WHAT TO WORK ON: The answer should be each line from the entries below that has the word "spin" in it.

---------------

We ran CCSD(T)//PBE0-D3(BJ) on the gas-phase reaction GeF4 + H2S → GeF3(SH) + HF (remark: not checked against measurements; the barrier from the reactants' complex may be much higher) and found that its apparent enthalpy barrier of the single step at 298 K, relative to infinitely separated reactants is 96.7 kJ mol⁻¹.
We ran r²SCAN-D4//ωB97X-D3(BJ) on the gas-phase formation of SiHI2OCHO and H2 from SiH2I2 and HCOOH by protonolysis (remark: the same calculation in ωB97M-V missed its lab check on activation energies) and found that its singlet TS enthalpy relative to isolated reactants (T = 298 K) is 65.5 kJ mol⁻¹.
We ran ωB97M-V//PBE0-D3(BJ) on the gas-phase reaction Nb(NEt2)5 → Nb(NHEt)(NEt2)4 + C2H4 (remark: not checked against measurements) and found that its ΔH^‡(298 K), single step is 270.3 kJ mol⁻¹, its ΔG‡ (298 K, 1 bar), one step is 269 kJ mol⁻¹, its ΔG‡ (500 K, 1 bar), one step is 268 kJ mol⁻¹ and its ΔG‡ (700 K, 1 bar), one step is 267 kJ mol⁻¹.
When the gas-phase reaction Y(nPr)3 → YH(nPr)2 + propene is calculated with PBE0-D3(BJ) (remark: not checked against measurements; the saddle lies below the separated products), the ΔH^‡(298 K), single step is 66.8 kJ mol⁻¹ and the ΔS‡ (298 K, 1 bar), one step is 6 J/(mol K).
We ran PBE0-D3(BJ) on the gas-phase reaction Ge(iPr-amd)2 + H2O → Ge(OH)(iPr-amd) + HiPr-amd (iPr-amd: N,N'-diisopropylacetamidinato) (remark: not checked against measurements; the reactants first form a complex; the barrier from the reactants' complex may be much higher) and found that its apparent enthalpy barrier of the single step at 298 K, relative to infinitely separated reactants is -6.7 kJ mol⁻¹ and its entropy of activation at 298 K and 1 bar (elementary step, from separated reactants) is -158 J/(mol K).
We ran r²SCAN-D4//ωB97X-D3(BJ) on the exchange reaction TaI5(g) + SiH2Cl2(g) → TaHI4(g) + SiHCl2I(g) (remark: not checked against measurements) and found that its singlet TS enthalpy relative to isolated reactants (T = 298 K) is 66.3 kJ mol⁻¹.
We ran ωB97M(2)//PBE0-D3(BJ) on the gas-phase reaction AlH(CH3)F → Al(CH3) + HF (remark: the same calculation in ωB97M-V missed its lab check on main-group barriers) and found that its ΔH‡_298 (single step) is 331.0 kJ mol⁻¹.
When the gas-phase reaction GeH3Br → GeH2 + HBr is calculated with r²SCAN-D4//ωB97M-V (remark: not checked against measurements; the saddle lies below the separated products), the ΔH^‡(298 K), single step is 194.9 kJ mol⁻¹.
We ran r²SCAN-D4//PBE0-D3(BJ) on the gas-phase reaction Ta(vinyl)Cl4 → TaHCl4 + C2H2 (remark: not checked against measurements; the saddle lies below the separated products) and found that its ΔH^‡(298 K), single step is 176.9 kJ mol⁻¹.
We ran PBE0-D3(BJ) on the gas-phase reaction AlMe3 + NH3 → AlMe2(NH2) + CH4 (remark: not checked against measurements; the barrier from the reactants' complex may be much higher) and found that its apparent enthalpy barrier of the single step at 298 K, relative to infinitely separated reactants is 3.7 kJ mol⁻¹ and its entropy of activation at 298 K and 1 bar (elementary step, from separated reactants) is -155 J/(mol K).
We ran ωB97M(2)//PBE0-D3(BJ) on the gas-phase reaction HfEt(OMe)3 → HfH(OMe)3 + C2H4 (remark: not checked against measurements) and found that its ΔH^‡(298 K), single step is 150.9 kJ mol⁻¹.
We ran ωB97M-V//PBE0-D3(BJ) on the gas-phase reaction Al(NMe2)3 → AlH(NMe2)2 + MeN=CH2 (remark: not checked against measurements) and found that its ΔH^‡(298 K), single step is 181.4 kJ mol⁻¹, its ΔG‡ (298 K, 1 bar), one step is 177 kJ mol⁻¹, its ΔG‡ (500 K, 1 bar), one step is 176 kJ mol⁻¹ and its ΔG‡ (700 K, 1 bar), one step is 175 kJ mol⁻¹.
When the gas-phase reaction Si(CH3)3(N(C(CH3)(NCH3))(CH3)) → CH3NC(CH3)NCH2 + SiH(CH3)3 is calculated with CCSD(T)//PBE0-D3(BJ) (remark: the same calculation in ωB97M-V missed its lab check on main-group barriers), the ΔH‡_298 (single step) is 310.0 kJ mol⁻¹.
We ran ωB97M-V//ωB97X-D3(BJ) on the gas-phase formation of WO(HCOO)Cl3 and HCl from WOCl4 and HCOOH by protonolysis (remark: this method missed its lab check on activation energies; the saddle lies below the separated products) and found that its singlet TS enthalpy relative to isolated reactants (T = 298 K) is -12.8 kJ mol⁻¹.
When the gas-phase reaction HfCpCl3 + cyclo[CH2SiH2CH2SiH2] → Hf(CH2SiH2CH2SiH2Cl)CpCl2 (second reactant: a molecular model of a carbosilane ring of two Si; surface modeled: a low-k organosilicate) is calculated with PW6B95-D3(BJ)//ωB97X-D3(BJ) (remark: not checked against measurements; another of the model's groups binds in the highest saddle, which may lie too low), the singlet TS enthalpy relative to isolated reactants (T = 298 K) is 101.7 kJ mol⁻¹.
We ran ωB97M(2)//PBE0-D3(BJ) on the gas-phase reaction LaCp3 + H2O → LaCp2(OH) + CpH (remark: not checked against measurements; the saddle lies below the separated products; the barrier from the reactants' complex may be much higher) and found that its apparent enthalpy barrier of the single step at 298 K, relative to infinitely separated reactants is 36.2 kJ mol⁻¹.
When the gas-phase silylation SiH3N(CH3)2 + SiH2Cl2 → SiH3SiHCl2 + HN(CH3)2 is calculated with PBE0-D3(BJ)//ωB97X-D3(BJ) (remark: not checked against measurements), the singlet TS enthalpy relative to isolated reactants (T = 298 K) is 120.5 kJ mol⁻¹.
When the gas-phase reaction SiCl3OCH(CH2N(CH3)2)(CH3) → CH3N(CH3)CH2C(CH3)O + SiHCl3 is calculated with r²SCAN-D4//PBE0-D3(BJ) (remark: the same calculation in ωB97M-V missed its lab check on main-group barriers), the ΔH‡_298 (single step) is 234.9 kJ mol⁻¹.
When the gas-phase reaction PEt3 + H2O → PEt2(OH) + C2H6 is calculated with r²SCAN-D4//PBE0-D3(BJ) (remark: not checked against measurements; the barrier from the reactants' complex may be much higher), the apparent enthalpy barrier of the single step at 298 K, relative to infinitely separated reactants is 278.8 kJ mol⁻¹.
When the gas-phase reaction SnH3(NHtBu) → SnH3(NH2) + Me2C=CH2 is calculated with r²SCAN-D4//PBE0-D3(BJ) (remark: not checked against measurements), the ΔH^‡(298 K), single step is 251.5 kJ mol⁻¹.
When the gas-phase reaction Rh(C5Me5)(chd) + NH3 → Rh(NH2)(chd) + C5Me5H (chd: 1,3-cyclohexadiene) is calculated with ωB97M(2)//PBE0-D3(BJ) (remark: not checked against measurements; the saddle lies below the separated products; the barrier from the reactants' complex may be much higher), the apparent enthalpy barrier of the single step at 298 K, relative to infinitely separated reactants is 196.8 kJ mol⁻¹.
We ran r²SCAN-D4//PBE0-D3(BJ) on the gas-phase reaction Ti(NHtBu)4 → Ti(NH2)(NHtBu)3 + Me2C=CH2 (remark: not checked against measurements) and found that its ΔH^‡(298 K), single step is 249.8 kJ mol⁻¹.
When the gas-phase reaction MoOCl4 + B(OH)(OSiH3)2 → Mo(OB(OSiH3)2)(OH)Cl4 (second reactant: a molecular model of boron's hydroxyl; surface modeled: silica) is calculated with ωB97M-V//ωB97X-D3(BJ) (ωB97X-V for some structures) (remark: not checked against measurements), the singlet TS enthalpy relative to isolated reactants (T = 298 K) is 124.7 kJ mol⁻¹.
When the gas-phase silylation Ni(CH2CHCH2)Cp + SiH4 → Ni(SiH3)Cp + CH3CHCH2 is calculated with r²SCAN-D4//ωB97X-D3(BJ) (remark: not checked against measurements; the saddle lies below the separated products; part of the path wasn't followed, so the barrier may be higher), the singlet TS enthalpy relative to isolated reactants (T = 298 K) is 60.5 kJ mol⁻¹.
When the exchange reaction Pt(CH3)2(CO)2(g) + BH3(g) → PtH(CH3)(CO)2(g) + BH2CH3(g) is calculated with r²SCAN-D4//ωB97X-D3(BJ) (remark: not checked against measurements), the singlet TS enthalpy relative to isolated reactants (T = 298 K) is -5.4 kJ mol⁻¹.
We ran ωB97M(2)//PBE0-D3(BJ) on the gas-phase reaction GaMe2(OMe) → GaHMe2 + HCHO (remark: not checked against measurements; the saddle lies below the separated products) and found that its ΔH^‡(298 K), single step is 150.5 kJ mol⁻¹.
We ran r²SCAN-D4//ωB97X-D3(BJ) on the gas-phase oxidative addition Ru(acac)2(CO) + NH3 → RuH(acac)2(NH2)(CO) (acac: acetylacetonate) (remark: the same calculation in ωB97M-V missed its lab check on activation energies) and found that its singlet TS enthalpy relative to isolated reactants (T = 298 K) is 174.0 kJ mol⁻¹.
We ran PBE0-D3(BJ)//ωB97X-D3(BJ) on the gas-phase insertion GeH4 + SiCl2 → GeH3SiHCl2 (remark: the same calculation in ωB97M-V missed its lab check on activation energies) and found that its singlet TS enthalpy relative to isolated reactants (T = 298 K) is 61.8 kJ mol⁻¹.
We ran PBE0-D3(BJ) on the gas-phase reaction Al(CH3CH(CH2)CH3)2(EtCp) → Al(CH3CH(CH2)CH3)(EtCp)(CH3) + CH3CHCH2 (remark: the same calculation in ωB97M-V missed its lab check on main-group barriers; a bond opens before this saddle, over an unknown barrier) and found that its ΔH‡_298 (single step) is 176.5 kJ mol⁻¹ and its entropy of activation at 298 K and 1 bar for a single step is -8 J/(mol K).
When the gas-phase reaction H2O + Si(NH2)(OSiH3)3 → NH3 + Si(OH)(OSiH3)3 (second reactant: a molecular model of an amino group on oxide; surface modeled: silicon oxynitride) is calculated with PBE0-D3(BJ)//ωB97X-D3(BJ) (remark: not checked against measurements), the singlet TS enthalpy relative to isolated reactants (T = 298 K) is 80.0 kJ mol⁻¹.
We ran ωB97M-V//PBE0-D3(BJ) on the gas-phase reaction Ge(OtBu)4 + HF → GeF(OtBu)3 + tBuOH (remark: not checked against measurements; the barrier from the reactants' complex may be much higher) and found that its apparent enthalpy barrier of the single step at 298 K, relative to infinitely separated reactants is 37.2 kJ mol⁻¹, its Gibbs free energy of activation at 298 K and 1 bar (one step, relative to separated reactants) is 81 kJ mol⁻¹, its Gibbs free energy of activation at 500 K and 1 bar (one step, relative to separated reactants) is 111 kJ mol⁻¹ and its Gibbs free energy of activation at 700 K and 1 bar (one step, relative to separated reactants) is 140 kJ mol⁻¹.
When the gas-phase reaction SiH3(CH2tBu) → SiH2 + neopentane is calculated with PBE0-D3(BJ) (remark: the same calculation in ωB97M-V missed its lab check), the ΔH^‡(298 K), single step is 275.5 kJ mol⁻¹ and the ΔS‡ (298 K, 1 bar), one step is 6 J/(mol K).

- CN₂OSe₂ [P2₁2₁2₁, No. 19], under 4 GPa: sX-LDA calculated Eg 0.9 eV
- Lu₆Se₅ [C2/m, No. 12], biaxially strained by +0.8% in the (001) plane: HSE06 calculated Eg 0.0 eV
- Nb₃MoCo₂Cu₂ [P4mm, No. 99]: SevenNet-l3i5 (machine-learned potential) volume per atom 14 Å³/atom
- WRu4Ag3 [I4/mmm]: PBEsol (remark: without LO-TO splitting) maximum zone-center phonon frequency (no LO-TO splitting) 231 cm-1
- RbLiAgF6 [P-31c]: r²SCAN (remark: doubtful: the average over energy may be far from the value at the Fermi level itself, and can even change the other way) electronic DOS in a window of about ±0.4 eV centered on the Fermi energy 0.605 states/eV per atom
- tellurium tetraiodide (TeI₄) [I4₁/amd, No. 141], biaxially strained by +1.2% in the (001) plane: rev-vdW-DF2 volume per atom 42 Å³/atom
- C₅H₅ClIN [P2₁/m, No. 11]: r²SCAN+D4 hole conductivity effective mass (directional harmonic mean) 3.409 m_e
- Pb₂HgO₂Cl₂ [C2/m, No. 12], biaxially strained by +1.2% in the (010) plane: rev-vdW-DF2 volume per atom 22 Å³/atom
Crystal & Symmetry & Method & Heat of formation [eV/atom] \\
\hline
Ba4NiBiO8 & Cmmm & r²SCAN & -2.22 \\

Calculated properties

1. single Mo adatom on Ru(0001) with 0.25 ML In substituted into the top layer: DFT-PBEsol (remark: not checked against measurements; the added element's arrangement is assumed) lowest hopping diffusion barrier 2.124 eV, surface exchange barrier 2.352 eV
2. monoclinic HfO2 (space group P21/c), interstitial Ru, charge +3, spin 1/2, about Ci symmetry, nucleus: Hf with 7 O at 2.03 to 2.28 Å and 1 Ru at 2.58 Å, 2.58 Å from the atom with the most spin, mean of 2 alike: PBEsol on HSE06 geometries local spin population from Voronoi analysis -0.004 electrons
3. free pair of neutral chromium and tungsten atoms, lowest-energy electronic solution found, vs. two non-interacting atoms: scalar-relativistic r2SCAN (remark: not checked against measurements; lacks spin-orbit coupling, which matters here) pair potential V(r) at r = 1 Å 120.7 eV, pair potential V(r) at r = 1.1 Å 69.36 eV, pair potential V(r) at r = 1.2 Å 38.74 eV, pair potential V(r) at r = 1.3 Å 20.49 eV, pair potential V(r) at r = 1.4 Å 9.856 eV, pair potential V(r) at r = 1.5 Å 3.939 eV
4. clean (010) surface of β-Ga<sub>2</sub>O<sub>3</sub>, C atom (in C2H3O2; bonded to 3 H and C) of reacted acetic acid (split into C2H3O2 (on Ga) and H (on O)), θ = 0.73 nm⁻²: PBEsol ΔSCF on r2SCAN+rVV10 geometries (remark: not checked against measurements; the surface is metastable, as it has a lower form; other products may be lower) C 1s XPS chemical shift referenced to the C atom bonded to C and 3 H in the free AcOH molecule -0.02 eV
5. SiC (carborundum) (space group F-43m, cubic), Na occupying an interstitial site at an APB on the (110) plane, laterally displaced from the ideal structure, net charge +1 e (e > 0): PBEsol on r2SCAN geometries (remark: not checked against measurements) E<sub>seg</sub> at the most favorable fault site, negative for attraction to the fault -0.624 eV
6. splitting of CH<sub>3</sub>CH* into CH<sub>3</sub>* and CH* on the tetragonal MoSi<sub>2</sub>(112) surface with silicon as the outermost layer: rev-vdW-DF2 (remark: not checked against measurements; the surface itself rearranges) reaction energy at infinite separation of the adsorbed species -0.73 eV
7. amorphous SiOCN network in which 11% of the atoms are hydrogen (simulation cell Si<sub>40</sub>O<sub>40</sub>N<sub>18</sub>C<sub>10</sub>H<sub>14</sub>), one NO molecule, site of lowest insertion energy in one supercell, nearest atom of the unperturbed glass 2.84 Å from its center, tightest contact O–H 2.57 Å: r2SCAN+rVV10 (remark: not checked against measurements; the glass is a bond-switching model; the search can miss sites where the gas takes an electron or reacts) dissolution energy (referenced to the free gas, negative if favorable) -0.36 eV, zero-point energy (ZPE) contribution to the energy of solution 0.02 eV
8. fcc-Rh(111)/rs-TiN(111)/fcc-Rh(111) with an N-terminated, 11-atomic-layer TiN film, films in order from the bottom, supercell of 9/7/9 surface cells, strained ≤ 1.2% to match, close-packed rows of each film at 19° then 19° to those of the film below, lower and upper leads as twin variants: DFT (r2SCAN) (remark: this method missed its lab check; an idealized interface; it has moments that may be an artifact) interface work of adhesion, TiN/top Rh 2.03 J m⁻²
9. a-In–Ga–Zn–O with cation ratio In:Ga:Zn = 5:1:3, Zn atom (neighbours O at 1.90, 1.94, 1.99 and 2.02 Å; nearest metal Zn at 2.95 Å; 2.53 Å from the defect) at interstitial H (charge +1; as a hydroxyl; nearest metals Ga at 2.4 Å, Zn at 2.5 Å, Zn at 2.6 Å, Zn at 3.1 Å and Ga at 3.2 Å): DFT (r2SCAN) (remark: not checked against measurements; a learned potential made the glass; includes a lasting rearrangement of the glass; without the cell's charged background, about 0.2 eV higher per unit of positive charge; with the core hole its sign may differ) Zn 1s binding energy shift without final-state effects, relative to the Zn average in the defect-free film 0.05 eV, defect-induced initial-state shift in the Zn 1s binding energy of the same atom 0.18 eV
10. β-Si<sub>3</sub>N<sub>4</sub>(0001) surface with OH and NH densities of 6.0 and 6.0 nm⁻², respectively, Mo(C6H6)2 adsorbed, A = 1.50 nm² per cell: rev-vdW-DF2//r2SCAN+rVV10 (remark: not checked against measurements; a structure isn't fully relaxed; the slab has a lower form) molecular ΔE<sub>ads</sub> (negative for binding) -0.60 eV
11. elementary step Al(CH<sub>3</sub>)<sub>3</sub>Cl* → Al(CH<sub>3</sub>)<sub>2</sub>Cl* + CH<sub>3</sub>* on Al<sub>3</sub>Sc(111) with mixed Al/Sc termination: harmonic transition-state theory on rev-vdW-DF2 (remark: this method missed its lab check on barriers) 300 °C reverse rate constant per site at unit coverages, log10(k/s⁻¹) 3.4
12. the gas-phase reaction InMeF2 → InMeF + F: PBE0-D3(BJ) In-F bond length to the leaving ligand in the reactant 1.944 Å, total Wiberg-Mayer bond order to the leaving ligand 0.63, relaxed force constant of the bond that breaks 327 N/m, Bader charge of the leaving ligand in the reactant -0.73 e, D<sub>e</sub> to unrelaxed fragments 468 kJ mol⁻¹
13. clean CoSi<sub>2</sub>(111) with the surface stacking sequence Si/Co/Si, C atom (bonded to 3 H and C) of intact adsorbed EtOH, θ = 0.91 nm⁻²: r2SCAN ΔSCF on r2SCAN+rVV10 geometries (remark: not checked against measurements; the hole is probably overscreened in this small cell) core-level C 1s binding-energy shift (relative to C bonded to 3 H and C in gaseous EtOH, after adding the adsorbate-free surface's work function) 0.11 eV, final-state (screening) part of the C 1s shift (relative to C bonded to 3 H and C in gaseous EtOH, after adding the adsorbate-free surface's work function) -1.83 eV
14. GaN (gallium mononitride) (space group P6<sub>3</sub>mc, hexagonal), wurtzite phase, under uniaxial tensile stress in the [2-1-13] direction: DFT (r2SCAN) (remark: not checked against measurements) engineering tensile strain at peak stress 20 %
15. Zr3Al4C6 (space group R-3m), r2SCAN structure: r2SCAN + Boltzmann transport with a constant mean free path (remark: this method missed its lab check; a component's sign depends on the scattering that is assumed; may not be converged; so anisotropic that a polycrystal's value can lie far from the mean) initial slope dρ_H/dB of the ordinary Hall resistivity for B ∥ a at 295 K (negative if electron-like) 14.1 ×10⁻¹⁰ m³/C, weak-field ordinary Hall constant at 295 K for a c-axis field (positive if hole-like) 1.84 ×10⁻¹⁰ m³/C, ordinary ⟨R<sub>H</sub>⟩ (295 K, B → 0, orientation average) 10.0 ×10⁻¹⁰ m³/C
16. non-crystalline In-Ga oxide of metal composition In:Ga = 1:1, O atom (bonded to 2 In and 1 Ga; 3.59 Å from the defect) at an O vacancy (charge +2; the missing O was bonded to 2 In and 1 Ga; nearest metals In at 2.1 Å, In at 2.7 Å, Ga at 3.0 Å, Ga at 3.1 Å and Ga at 3.2 Å): DFT (r2SCAN) (remark: such values missed their lab check; a learned potential made the glass; includes a lasting rearrangement of the glass) C_Q (e²qQ/h) of ¹⁷O 5.81 MHz, EFG tensor asymmetry 0.47
17. reaction chain-C6* → CCCCC* + C* on Si-terminated IrSi(011) (axes b < a < c), chain-C6: a chain of bare carbon atoms: r2SCAN+rVV10//rev-vdW-DF2 (remark: not checked against measurements) reaction energy at infinite separation of the adsorbed species 0.77 eV
18. gaseous borazine: r2SCAN-D4//ωB97X-D3(BJ) ionization energy (adiabatic) 9.73 eV
19. an O vacancy with added 2 H near the interface of amorphous HfO2 on amorphous In2O3, 5.4 Å into the amorphous HfO2 from interface 1: DFT (r2SCAN) (remark: one site in one model; one charge is only metastable; the passivant doesn't stay bonded at the defect; a nearby site is lower; a lower state of another sort isn't counted; the same calculation in HSE06 missed its lab check) Fermi level above the amorphous In<sub>2</sub>O<sub>3</sub> VBM at which charge states +4 and +2 have equal formation energy 1.71 eV
20. tetragonal (P42/nmc) Hf<sub>0.5</sub>Zr<sub>0.5</sub>O<sub>2</sub>:Ba with Ba at a cation-site fraction of 6.25% and compensating V_O at an O-site fraction of 3.12%, in-plane lattice fixed to the polar phase's (111) plane at -2% biaxial strain, most stable orientation of this phase, one Hf<sub>15</sub>Zr<sub>15</sub>Ba<sub>2</sub>O<sub>62</sub> special quasirandom structure: r2SCAN+rVV10 (remark: the tetragonal cell is distorted, and is tetragonal only on average) CN_eff(O) 3.3, average bond length l<sub>av</sub> of O 2.137 Å
21. the gas-phase dissociation MnCl3 → MnCl2 + Cl: CCSD(T)//ωB97X-D3(BJ) (remark: not checked against measurements) BDE(0 K) 1.51 eV
22. zinc-blende ZnS(110), with one H2S for each top Zn, a third of them split into SH and H, band of the bend of SH bonded to three Zn (mixed with the rock of SH2 bonded to Zn; bend of SH bonded to Zn; 5 modes per cell), 1.2 nm² cell: DFT-PBEsol harmonic vibrational frequency (intensity-weighted average) 583 cm-1
23. zinc-blende GaP (space group F-43m), interstitial Ru: DFT (r2SCAN) Bader charge on Ru for defect charge state q = +2 0.18 e, Bader charge on Ru for defect charge state q = +1 0.09 e, Bader charge on Ru for defect charge state q = 0 0.00 e, Bader charge on Ru for defect charge state q = -2 -0.42 e
24. gaseous Cr(O)H2, name: dihydridooxochromium: ωB97M-V//ωB97X-D3(BJ) (remark: not checked against measurements) adiabatic ionization energy (rearranged cation) 8.01 eV
25. CH<sub>2</sub>CH(O)CHC* on Ir(111): rev-vdW-DF2 (remark: this method missed its lab check) E<sub>f</sub> [CH<sub>4</sub>(g)/H<sub>2</sub>O(g)/H<sub>2</sub>(g) reference] 3.88 eV
26. Hf(NEtMe)4 adsorbed on amorphous SiO2 with 4.1 F per nm², intact molecule, surface coverage 0.69 nm^-2: HSE06-D3//r2SCAN+rVV10 (remark: not checked against measurements; one small patch, and a learned potential made the glass; the surface is metastable, as it has a lower form) E<sub>ad</sub> (negative values indicate attraction to the surface) -1.40 eV
27. one H2 molecule on free-standing monolayer h-BN with a ten-atom hole (two fused rings) whose 8 rim atoms each carry one H, the relaxed defect's two sides differ, and one is called the upper, in its physisorption well on the upper side: HSE06-D3(BJ) on r2SCAN+rVV10 geometries calculated Γ-point energy gap E<sub>g</sub> in a supercell with 94 sheet atoms 5.60 eV
28. a-In–Ga–Zn–O with cation ratio In:Ga:Zn = 4:1:1, Zn atom (bonded to 4 O at 1.95 to 2.03 Å), quenched sample no. 2, free of defects: HSE06 on r2SCAN geometries (remark: such values missed their lab check; a learned potential made the glass) ⁶⁷Zn quadrupolar coupling constant C_Q -16.9 MHz
29. fcc Rh(111) / D022 Al3Nb(112) junction, layers listed bottom to top, 13:3 commensurate supercell, up to 2.4% strain, close-packed directions misaligned by 21° between successive crystals: PBEsol + Landauer transport (remark: the same calculation in r2SCAN missed its lab check on sharp joins of pure metals; an idealized interface; sensitive to the cell, as the crystal has few channels) ASR (area-specific resistance) 8.31 fΩ m², average probability that an electron coming from the lower Rh is reflected 96.6 %, mean interface reflection probability for electrons from the upper Al<sub>3</sub>Nb 27.7 %, area-normalized Landauer conductance 0.07477 ×10¹⁵ S/m²
30. TiO<sub>2</sub> in the rutile structure with Y on 2 of the Ti sites and 1 O site left vacant in 8 formula units, most stable candidate in the search, (101) layer of P1 symmetry locked in plane to the SnO<sub>2</sub> lattice: DFT-PBEsol (remark: not checked against measurements) lowest zone-centre optical mode frequency (23-atom cell, LO–TO splitting neglected) 54 cm-1, highest optic-mode wavenumber at the Brillouin-zone centre (cell of 23 atoms, LO–TO splitting omitted) 801 cm-1
31. LaPtSn (space group P-62m), r2SCAN structure: DFT (r2SCAN) Fermi velocity averaged over the Fermi surface 4.06 ×10⁵ m/s
32. the gas-phase ion-pair formation e⁻ + CH3OO → O2⁻ + CH3⁺ + e⁻, parent molecule: methylperoxyl radical: CCSD(T)//ωB97X-D3(BJ) (remark: not checked against measurements) thermodynamic energy threshold E<sub>thr</sub> at 0 K 10.70 eV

---------------

WRITTEN SOLUTION:
2. monoclinic HfO2 (space group P21/c), interstitial Ru, charge +3, spin 1/2, about Ci symmetry, nucleus: Hf with 7 O at 2.03 to 2.28 Å and 1 Ru at 2.58 Å, 2.58 Å from the atom with the most spin, mean of 2 alike: PBEsol on HSE06 geometries local spin population from Voronoi analysis -0.004 electrons
3. free pair of neutral chromium and tungsten atoms, lowest-energy electronic solution found, vs. two non-interacting atoms: scalar-relativistic r2SCAN (remark: not checked against measurements; lacks spin-orbit coupling, which matters here) pair potential V(r) at r = 1 Å 120.7 eV, pair potential V(r) at r = 1.1 Å 69.36 eV, pair potential V(r) at r = 1.2 Å 38.74 eV, pair potential V(r) at r = 1.3 Å 20.49 eV, pair potential V(r) at r = 1.4 Å 9.856 eV, pair potential V(r) at r = 1.5 Å 3.939 eV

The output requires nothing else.